Requirement
Write out the records that follow with every word intact.

Exercise materials
Surrogate-model predictions for possibly hypothetical materials (not first-principles results):

crystal  symmetry  system  method  remark  result
Pt2YSrP2  P-3m1, #164  -  ML-r2SCAN meta-GGA  -  CIE 1976 lightness 72.1
Mg6CuAs  Amm2  -  ML-r2SCAN meta-GGA  -  Im ε_inter at ħω = 1.5 eV 36.2
NiTiGe2  P63/mmc, #194  neutral missing Ni atom  ML-r2SCAN meta-GGA  -  vacancy-induced change in total magnetic moment 0.004 Bohr magnetons
CaPt4In6  I-42m  -  ML-r2SCAN meta-GGA  -  min. plasma freq. 2.58 eV
Ga2HfSe4S  Cc, #9  -  ML-r²SCAN+rVV10 and r²SCAN  -  maximum e_33 over all directions 0.16 C m⁻²
C19I16  Pmc21, #26  -  ML-r²SCAN+SOC  -  conduction band spin-splitting energy 0.4 meV
yttrium(0001)/Mg-terminated potassium magnesium fluoride (001)  -  -  ML-r²SCAN+rVV10  this method failed a lab check  Young's contact angle 107 deg
Ta2CaS6  C2/m  -  ML-r²SCAN+rVV10  -  bulk modulus 29 GPa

Task output
Surrogate-model predictions for possibly hypothetical materials (not first-principles results):

crystal  symmetry  system  method  remark  result
Pt2YSrP2  P-3m1, #164  -  ML-r2SCAN meta-GGA  -  CIE 1976 lightness 72.1
Mg6CuAs  Amm2  -  ML-r2SCAN meta-GGA  -  Im ε_inter at ħω = 1.5 eV 36.2
NiTiGe2  P63/mmc, #194  neutral missing Ni atom  ML-r2SCAN meta-GGA  -  vacancy-induced change in total magnetic moment 0.004 Bohr magnetons
CaPt4In6  I-42m  -  ML-r2SCAN meta-GGA  -  min. plasma freq. 2.58 eV
Ga2HfSe4S  Cc, #9  -  ML-r²SCAN+rVV10 and r²SCAN  -  maximum e_33 over all directions 0.16 C m⁻²
C19I16  Pmc21, #26  -  ML-r²SCAN+SOC  -  conduction band spin-splitting energy 0.4 meV
yttrium(0001)/Mg-terminated potassium magnesium fluoride (001)  -  -  ML-r²SCAN+rVV10  this method failed a lab check  Young's contact angle 107 deg
Ta2CaS6  C2/m  -  ML-r²SCAN+rVV10  -  bulk modulus 29 GPa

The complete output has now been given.